ASSIGNMENT: Once the line with "Rb12IrOs2O12 (space group" is found in the entries below, repeat it and each following line exactly, up to and including the line with "ordered Sr0.5Ca0.5ZnO2 (space". Add no other lines.

RECORDS:
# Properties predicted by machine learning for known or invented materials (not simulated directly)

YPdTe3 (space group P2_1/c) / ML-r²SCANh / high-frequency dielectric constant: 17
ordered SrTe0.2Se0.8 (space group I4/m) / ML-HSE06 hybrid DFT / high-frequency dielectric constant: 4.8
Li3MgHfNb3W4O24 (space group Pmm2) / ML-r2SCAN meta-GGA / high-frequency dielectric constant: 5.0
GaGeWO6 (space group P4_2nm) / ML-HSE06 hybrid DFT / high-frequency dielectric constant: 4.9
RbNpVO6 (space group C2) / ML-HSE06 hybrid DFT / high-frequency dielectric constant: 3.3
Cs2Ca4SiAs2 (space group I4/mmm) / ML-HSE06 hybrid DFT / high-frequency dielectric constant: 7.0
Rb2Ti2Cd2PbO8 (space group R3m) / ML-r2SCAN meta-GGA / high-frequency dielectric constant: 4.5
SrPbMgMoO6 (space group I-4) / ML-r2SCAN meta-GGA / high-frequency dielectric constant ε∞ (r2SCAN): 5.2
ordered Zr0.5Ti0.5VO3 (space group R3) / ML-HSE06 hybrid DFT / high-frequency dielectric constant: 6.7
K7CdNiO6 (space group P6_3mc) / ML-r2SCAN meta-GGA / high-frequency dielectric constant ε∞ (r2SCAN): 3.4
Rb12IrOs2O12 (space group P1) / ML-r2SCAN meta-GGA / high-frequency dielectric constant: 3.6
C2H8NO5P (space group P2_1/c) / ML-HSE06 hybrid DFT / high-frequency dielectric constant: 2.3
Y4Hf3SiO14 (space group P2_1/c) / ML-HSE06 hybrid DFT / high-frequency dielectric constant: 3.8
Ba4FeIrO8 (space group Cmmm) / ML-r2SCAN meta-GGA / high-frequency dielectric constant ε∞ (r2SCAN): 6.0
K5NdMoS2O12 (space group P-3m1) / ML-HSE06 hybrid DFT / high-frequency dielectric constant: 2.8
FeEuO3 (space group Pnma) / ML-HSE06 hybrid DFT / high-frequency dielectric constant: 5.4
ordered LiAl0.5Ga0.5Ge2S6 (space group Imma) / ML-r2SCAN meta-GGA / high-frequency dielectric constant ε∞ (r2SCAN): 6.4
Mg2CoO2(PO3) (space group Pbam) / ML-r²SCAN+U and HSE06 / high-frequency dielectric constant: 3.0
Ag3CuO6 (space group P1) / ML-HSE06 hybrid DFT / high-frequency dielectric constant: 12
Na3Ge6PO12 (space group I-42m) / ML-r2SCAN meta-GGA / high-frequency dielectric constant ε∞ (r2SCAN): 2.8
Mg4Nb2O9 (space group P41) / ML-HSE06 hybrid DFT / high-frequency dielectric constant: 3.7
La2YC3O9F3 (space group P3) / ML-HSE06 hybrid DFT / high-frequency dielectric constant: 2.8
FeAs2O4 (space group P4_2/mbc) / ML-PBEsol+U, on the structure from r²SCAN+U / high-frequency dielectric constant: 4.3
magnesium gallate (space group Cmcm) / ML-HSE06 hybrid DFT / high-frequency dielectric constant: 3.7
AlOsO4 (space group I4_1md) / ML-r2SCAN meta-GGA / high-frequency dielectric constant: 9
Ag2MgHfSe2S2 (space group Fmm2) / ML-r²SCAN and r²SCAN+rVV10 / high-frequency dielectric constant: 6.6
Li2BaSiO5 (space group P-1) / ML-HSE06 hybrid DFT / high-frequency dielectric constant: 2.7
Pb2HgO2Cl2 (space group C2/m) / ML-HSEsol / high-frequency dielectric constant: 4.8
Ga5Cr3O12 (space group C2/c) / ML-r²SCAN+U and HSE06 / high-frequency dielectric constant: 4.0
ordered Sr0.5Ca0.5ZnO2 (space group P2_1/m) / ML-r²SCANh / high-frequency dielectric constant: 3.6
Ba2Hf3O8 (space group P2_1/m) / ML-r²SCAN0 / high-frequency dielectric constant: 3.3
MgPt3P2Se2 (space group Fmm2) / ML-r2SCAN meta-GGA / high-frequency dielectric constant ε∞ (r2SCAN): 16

TASK ANSWER:
Rb12IrOs2O12 (space group P1) / ML-r2SCAN meta-GGA / high-frequency dielectric constant: 3.6
C2H8NO5P (space group P2_1/c) / ML-HSE06 hybrid DFT / high-frequency dielectric constant: 2.3
Y4Hf3SiO14 (space group P2_1/c) / ML-HSE06 hybrid DFT / high-frequency dielectric constant: 3.8
Ba4FeIrO8 (space group Cmmm) / ML-r2SCAN meta-GGA / high-frequency dielectric constant ε∞ (r2SCAN): 6.0
K5NdMoS2O12 (space group P-3m1) / ML-HSE06 hybrid DFT / high-frequency dielectric constant: 2.8
FeEuO3 (space group Pnma) / ML-HSE06 hybrid DFT / high-frequency dielectric constant: 5.4
ordered LiAl0.5Ga0.5Ge2S6 (space group Imma) / ML-r2SCAN meta-GGA / high-frequency dielectric constant ε∞ (r2SCAN): 6.4
Mg2CoO2(PO3) (space group Pbam) / ML-r²SCAN+U and HSE06 / high-frequency dielectric constant: 3.0
Ag3CuO6 (space group P1) / ML-HSE06 hybrid DFT / high-frequency dielectric constant: 12
Na3Ge6PO12 (space group I-42m) / ML-r2SCAN meta-GGA / high-frequency dielectric constant ε∞ (r2SCAN): 2.8
Mg4Nb2O9 (space group P41) / ML-HSE06 hybrid DFT / high-frequency dielectric constant: 3.7
La2YC3O9F3 (space group P3) / ML-HSE06 hybrid DFT / high-frequency dielectric constant: 2.8
FeAs2O4 (space group P4_2/mbc) / ML-PBEsol+U, on the structure from r²SCAN+U / high-frequency dielectric constant: 4.3
magnesium gallate (space group Cmcm) / ML-HSE06 hybrid DFT / high-frequency dielectric constant: 3.7
AlOsO4 (space group I4_1md) / ML-r2SCAN meta-GGA / high-frequency dielectric constant: 9
Ag2MgHfSe2S2 (space group Fmm2) / ML-r²SCAN and r²SCAN+rVV10 / high-frequency dielectric constant: 6.6
Li2BaSiO5 (space group P-1) / ML-HSE06 hybrid DFT / high-frequency dielectric constant: 2.7
Pb2HgO2Cl2 (space group C2/m) / ML-HSEsol / high-frequency dielectric constant: 4.8
Ga5Cr3O12 (space group C2/c) / ML-r²SCAN+U and HSE06 / high-frequency dielectric constant: 4.0
ordered Sr0.5Ca0.5ZnO2 (space group P2_1/m) / ML-r²SCANh / high-frequency dielectric constant: 3.6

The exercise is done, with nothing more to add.